**EXERCISE REQUIREMENTS**
Below are the records; give again exactly the line with "N 2.121 4.242 14.565", the line with "N 2.121 6.351 16.727", and each line that lies between them, and nothing besides.

──────── DATASET ────────

Relaxed surfaces of MnTiN2 (P4/mmm)

Miller indices refer to the conventional cell with roughly a = 3.0 Å, c = 4.2 Å. A slab's termination, or an adsorbate's site, needn't be the most stable one. Unless it was free, the lattice is the bulk crystal's, which may come from another functional.

A (001) slab (6 Mn, 12 N and 6 Ti atoms), relaxed in RPBE with the first 12 atoms held:
24
Lattice="4.2415 0 0 0 4.2415 0 0 0 25.2962" pbc="T T F"
Mn 0 0 6.053
N 2.121 0 6.067
N 0 2.121 6.067
Mn 2.121 2.121 6.053
N 0 0 8.228
Ti 2.121 0 8.202
Ti 0 2.121 8.202
N 2.121 2.121 8.228
Mn 0 0 10.338
N 2.121 0 10.338
N 0 2.121 10.338
Mn 2.121 2.121 10.338
N 0 0 12.446
Ti 2.121 0 12.441
Ti 0 2.121 12.441
N 2.121 2.121 12.446
Mn 0 0 14.581
N 2.121 0 14.56
N 0 2.121 14.56
Mn 2.121 2.121 14.581
Ti 2.121 0 16.519
Ti 0 2.121 16.519
N 0 0 16.74
N 2.121 2.121 16.74

A (001) slab with H added as an adsorbate (1 H, 24 Mn, 48 N and 24 Ti atoms), relaxed in RPBE with the first 48 atoms held:
97
Lattice="8.4831 0 0 0 8.4831 0 0 0 25.2962" pbc="T T F"
N 0 0 6.047
N 4.242 0 6.047
N 2.121 2.121 6.047
N 6.362 2.121 6.047
N 0 4.242 6.047
N 4.242 4.242 6.047
N 2.121 6.362 6.047
N 6.362 6.362 6.047
Ti 2.121 0 6.268
Ti 6.362 0 6.268
Ti 0 2.121 6.268
Ti 4.242 2.121 6.268
Ti 2.121 4.242 6.268
Ti 6.362 4.242 6.268
Ti 0 6.362 6.268
Ti 4.242 6.362 6.268
Mn 0 0 8.206
N 2.121 0 8.226
Mn 4.242 0 8.206
N 6.362 0 8.226
N 0 2.121 8.226
Mn 2.121 2.121 8.206
N 4.242 2.121 8.226
Mn 6.362 2.121 8.206
Mn 0 4.242 8.206
N 2.121 4.242 8.226
Mn 4.242 4.242 8.206
N 6.362 4.242 8.226
N 0 6.362 8.226
Mn 2.121 6.362 8.206
N 4.242 6.362 8.226
Mn 6.362 6.362 8.206
N 0 0 10.338
Ti 2.121 0 10.338
N 4.242 0 10.338
Ti 6.362 0 10.338
Ti 0 2.121 10.338
N 2.121 2.121 10.338
Ti 4.242 2.121 10.338
N 6.362 2.121 10.338
N 0 4.242 10.338
Ti 2.121 4.242 10.338
N 4.242 4.242 10.338
Ti 6.362 4.242 10.338
Ti 0 6.362 10.338
N 2.121 6.362 10.338
Ti 4.242 6.362 10.338
N 6.362 6.362 10.338
N 0 2.121 12.44
N 4.242 2.121 12.436
N 2.125 4.245 12.438
N 6.359 4.245 12.438
N 0 6.362 12.436
N 4.242 6.362 12.433
N 2.125 8.479 12.438
N 6.359 8.479 12.438
Mn 2.155 2.121 12.472
Mn 6.328 2.121 12.472
Mn 4.242 4.248 12.467
Mn 0 4.276 12.472
Mn 2.128 6.362 12.467
Mn 6.356 6.362 12.467
Mn 0 8.449 12.472
Mn 4.242 8.476 12.467
Ti 0 2.121 14.414
N 0 0.017 14.579
Ti 2.11 0.011 14.593
N 4.242 0.002 14.56
Ti 6.374 0.011 14.593
N 2.104 2.121 14.578
Ti 4.242 2.121 14.573
N 6.379 2.121 14.578
N 0 4.225 14.578
Ti 2.11 4.23 14.593
N 4.242 4.24 14.56
Ti 6.374 4.23 14.593
Ti 0 6.363 14.573
N 2.119 6.362 14.56
Ti 4.242 6.362 14.559
N 6.364 6.362 14.56
Mn 2.196 2.121 16.744
N 4.241 2.121 16.725
Mn 6.288 2.121 16.744
N 2.125 4.245 16.729
N 6.359 4.246 16.729
Mn 0 4.316 16.744
Mn 4.242 4.263 16.736
N 0 6.362 16.725
Mn 2.142 6.362 16.736
N 4.242 6.362 16.725
Mn 6.341 6.362 16.736
Mn 0 8.408 16.744
N 2.125 8.479 16.729
Mn 4.242 8.462 16.736
N 6.358 8.479 16.729
N 0 2.121 17.111
H 0 2.121 18.144

A (001) slab (24 Mn, 48 N and 24 Ti atoms), relaxed in RPBE with the first 48 atoms held:
96
Lattice="8.4831 0 0 0 8.4831 0 0 0 25.2962" pbc="T T F"
N 0 0 6.047
N 4.242 0 6.047
N 2.121 2.121 6.047
N 6.362 2.121 6.047
N 0 4.242 6.047
N 4.242 4.242 6.047
N 2.121 6.362 6.047
N 6.362 6.362 6.047
Ti 2.121 0 6.268
Ti 6.362 0 6.268
Ti 0 2.121 6.268
Ti 4.242 2.121 6.268
Ti 2.121 4.242 6.268
Ti 6.362 4.242 6.268
Ti 0 6.362 6.268
Ti 4.242 6.362 6.268
Mn 0 0 8.206
N 2.121 0 8.226
Mn 4.242 0 8.206
N 6.362 0 8.226
N 0 2.121 8.226
Mn 2.121 2.121 8.206
N 4.242 2.121 8.226
Mn 6.362 2.121 8.206
Mn 0 4.242 8.206
N 2.121 4.242 8.226
Mn 4.242 4.242 8.206
N 6.362 4.242 8.226
N 0 6.362 8.226
Mn 2.121 6.362 8.206
N 4.242 6.362 8.226
Mn 6.362 6.362 8.206
N 0 0 10.338
Ti 2.121 0 10.338
N 4.242 0 10.338
Ti 6.362 0 10.338
Ti 0 2.121 10.338
N 2.121 2.121 10.338
Ti 4.242 2.121 10.338
N 6.362 2.121 10.338
N 0 4.242 10.338
Ti 2.121 4.242 10.338
N 4.242 4.242 10.338
Ti 6.362 4.242 10.338
Ti 0 6.362 10.338
N 2.121 6.362 10.338
Ti 4.242 6.362 10.338
N 6.362 6.362 10.338
N 2.121 0 12.436
N 6.362 0 12.436
N 0 2.121 12.436
N 4.242 2.121 12.436
N 2.121 4.242 12.436
N 6.362 4.242 12.436
N 0 6.362 12.436
N 4.242 6.362 12.437
Mn 0 0 12.467
Mn 4.242 0 12.465
Mn 2.12 2.121 12.466
Mn 6.363 2.121 12.466
Mn 0 4.241 12.466
Mn 4.242 4.242 12.465
Mn 2.121 6.362 12.465
Mn 6.362 6.362 12.465
N 0 0.001 14.561
Ti 2.121 0 14.582
N 4.242 0 14.562
Ti 6.362 0 14.582
Ti 0 2.121 14.58
N 2.12 2.121 14.56
Ti 4.242 2.121 14.584
N 6.363 2.121 14.561
N 0 4.241 14.56
Ti 2.121 4.242 14.582
N 4.242 4.242 14.562
Ti 6.362 4.242 14.582
Ti 0 6.363 14.584
N 2.121 6.362 14.562
Ti 4.242 6.362 14.584
N 6.362 6.362 14.562
Mn 0 0.001 16.742
N 2.122 0 16.72
Mn 4.242 0 16.743
N 6.362 -0.001 16.72
N 0 2.121 16.718
Mn 2.12 2.121 16.742
N 4.241 2.121 16.721
Mn 6.363 2.121 16.742
Mn 0 4.241 16.742
N 2.121 4.242 16.72
Mn 4.242 4.242 16.743
N 6.362 4.242 16.72
N 0 6.362 16.721
Mn 2.121 6.362 16.743
N 4.242 6.362 16.721
Mn 6.362 6.362 16.743

A (001) slab with OH added as an adsorbate (1 H, 24 Mn, 48 N, 1 O and 24 Ti atoms, net moment 0.2 μB), relaxed in RPBE with the first 48 atoms held:
98
Lattice="8.4831 0 0 0 8.4831 0 0 0 25.2962" pbc="T T F"
Mn 0 0 6.053
N 2.121 0 6.067
Mn 4.242 0 6.053
N 6.362 0 6.067
N 0 2.121 6.067
Mn 2.121 2.121 6.053
N 4.242 2.121 6.067
Mn 6.362 2.121 6.053
Mn 0 4.242 6.053
N 2.121 4.242 6.067
Mn 4.242 4.242 6.053
N 6.362 4.242 6.067
N 0 6.362 6.067
Mn 2.121 6.362 6.053
N 4.242 6.362 6.067
Mn 6.362 6.362 6.053
N 0 0 8.228
Ti 2.121 0 8.202
N 4.242 0 8.228
Ti 6.362 0 8.202
Ti 0 2.121 8.202
N 2.121 2.121 8.228
Ti 4.242 2.121 8.202
N 6.362 2.121 8.228
N 0 4.242 8.228
Ti 2.121 4.242 8.202
N 4.242 4.242 8.228
Ti 6.362 4.242 8.202
Ti 0 6.362 8.202
N 2.121 6.362 8.228
Ti 4.242 6.362 8.202
N 6.362 6.362 8.228
Mn 0 0 10.338
N 2.121 0 10.338
Mn 4.242 0 10.338
N 6.362 0 10.338
N 0 2.121 10.338
Mn 2.121 2.121 10.338
N 4.242 2.121 10.338
Mn 6.362 2.121 10.338
Mn 0 4.242 10.338
N 2.121 4.242 10.338
Mn 4.242 4.242 10.338
N 6.362 4.242 10.338
N 0 6.362 10.338
Mn 2.121 6.362 10.338
N 4.242 6.362 10.338
Mn 6.362 6.362 10.338
Ti 2.121 0 12.426
Ti 6.362 0 12.437
Ti 4.248 2.129 12.431
N 6.362 2.12 12.45
Ti 8.477 2.129 12.432
N 0 4.242 12.45
Ti 2.121 4.242 12.444
N 4.241 4.242 12.45
Ti 6.362 4.241 12.429
Ti 4.248 6.354 12.433
N 6.362 6.363 12.45
Ti 8.476 6.354 12.433
N 0.003 0 12.459
N 4.238 0 12.459
N 2.121 2.118 12.457
N 2.121 6.366 12.457
Mn 0.058 -0.001 14.577
Mn 4.183 -0.001 14.577
N 6.362 0 14.562
N 0.002 2.118 14.559
Mn 2.121 2.06 14.593
N 4.239 2.118 14.559
Mn 6.362 2.112 14.597
Mn 0.009 4.242 14.594
N 2.121 4.242 14.565
Mn 4.233 4.242 14.594
N 6.362 4.241 14.563
N 0.002 6.364 14.56
Mn 2.121 6.422 14.587
N 4.24 6.364 14.56
Mn 6.362 6.371 14.596
N 2.121 8.482 14.617
Ti 4.244 2.121 16.522
Ti 8.481 2.121 16.522
Ti 2.121 4.244 16.516
Ti 6.362 4.242 16.526
Ti 4.246 6.361 16.524
Ti 8.478 6.362 16.524
Ti 6.362 8.482 16.511
N 2.121 2.133 16.738
N 6.362 2.121 16.746
N 4.243 4.241 16.743
N 8.481 4.241 16.743
N 2.121 6.351 16.727
N 6.362 6.361 16.745
N 4.259 8.482 16.7
N 8.466 8.482 16.7
Ti 2.12 8.473 16.962
O 2.12 8.458 18.838
H 2.124 0.77 19.39

A (001) slab (24 Mn, 48 N and 24 Ti atoms), relaxed in RPBE with the first 48 atoms held:
96
Lattice="8.4831 0 0 0 8.4831 0 0 0 25.2962" pbc="T T F"
Mn 0 0 6.053
N 2.121 0 6.067
Mn 4.242 0 6.053
N 6.362 0 6.067
N 0 2.121 6.067
Mn 2.121 2.121 6.053
N 4.242 2.121 6.067
Mn 6.362 2.121 6.053
Mn 0 4.242 6.053
N 2.121 4.242 6.067
Mn 4.242 4.242 6.053
N 6.362 4.242 6.067
N 0 6.362 6.067
Mn 2.121 6.362 6.053
N 4.242 6.362 6.067
Mn 6.362 6.362 6.053
N 0 0 8.228
Ti 2.121 0 8.202
N 4.242 0 8.228
Ti 6.362 0 8.202
Ti 0 2.121 8.202
N 2.121 2.121 8.228
Ti 4.242 2.121 8.202
N 6.362 2.121 8.228
N 0 4.242 8.228
Ti 2.121 4.242 8.202
N 4.242 4.242 8.228
Ti 6.362 4.242 8.202
Ti 0 6.362 8.202
N 2.121 6.362 8.228
Ti 4.242 6.362 8.202
N 6.362 6.362 8.228
Mn 0 0 10.338
N 2.121 0 10.338
Mn 4.242 0 10.338
N 6.362 0 10.338
N 0 2.121 10.338
Mn 2.121 2.121 10.338
N 4.242 2.121 10.338
Mn 6.362 2.121 10.338
Mn 0 4.242 10.338
N 2.121 4.242 10.338
Mn 4.242 4.242 10.338
N 6.362 4.242 10.338
N 0 6.362 10.338
Mn 2.121 6.362 10.338
N 4.242 6.362 10.338
Mn 6.362 6.362 10.338
Ti 2.121 0 12.432
Ti 6.362 0 12.434
Ti 0 2.121 12.433
Ti 4.241 2.121 12.433
Ti 2.121 4.242 12.434
Ti 6.362 4.241 12.431
Ti 0 6.362 12.433
Ti 4.242 6.362 12.433
N 0 0 12.451
N 4.242 0 12.451
N 2.121 2.121 12.451
N 6.362 2.121 12.45
N 0 4.241 12.45
N 4.242 4.241 12.451
N 2.121 6.362 12.45
N 6.362 6.362 12.451
Mn 0 0 14.596
N 2.121 -0.001 14.564
Mn 4.242 0 14.596
N 6.362 0 14.564
N 0 2.121 14.564
Mn 2.121 2.121 14.596
N 4.242 2.121 14.564
Mn 6.362 2.12 14.597
Mn 0 4.241 14.597
N 2.121 4.241 14.564
Mn 4.241 4.241 14.597
N 6.362 4.241 14.565
N 0 6.362 14.564
Mn 2.121 6.362 14.596
N 4.242 6.362 14.564
Mn 6.362 6.362 14.597
Ti 6.362 0 16.531
Ti 0.001 2.121 16.531
Ti 4.241 2.121 16.531
Ti 2.121 4.242 16.531
Ti 6.362 4.24 16.531
Ti 0 6.362 16.531
Ti 4.242 6.361 16.531
Ti 2.121 8.482 16.53
N 0 0 16.752
N 4.241 0 16.752
N 2.121 2.12 16.752
N 6.362 2.12 16.753
N 0 4.241 16.753
N 4.242 4.241 16.753
N 2.121 6.362 16.752
N 6.362 6.362 16.753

────────

**OUTPUT FOR THIS EXERCISE**
N 2.121 4.242 14.565
Mn 4.233 4.242 14.594
N 6.362 4.241 14.563
N 0.002 6.364 14.56
Mn 2.121 6.422 14.587
N 4.24 6.364 14.56
Mn 6.362 6.371 14.596
N 2.121 8.482 14.617
Ti 4.244 2.121 16.522
Ti 8.481 2.121 16.522
Ti 2.121 4.244 16.516
Ti 6.362 4.242 16.526
Ti 4.246 6.361 16.524
Ti 8.478 6.362 16.524
Ti 6.362 8.482 16.511
N 2.121 2.133 16.738
N 6.362 2.121 16.746
N 4.243 4.241 16.743
N 8.481 4.241 16.743
N 2.121 6.351 16.727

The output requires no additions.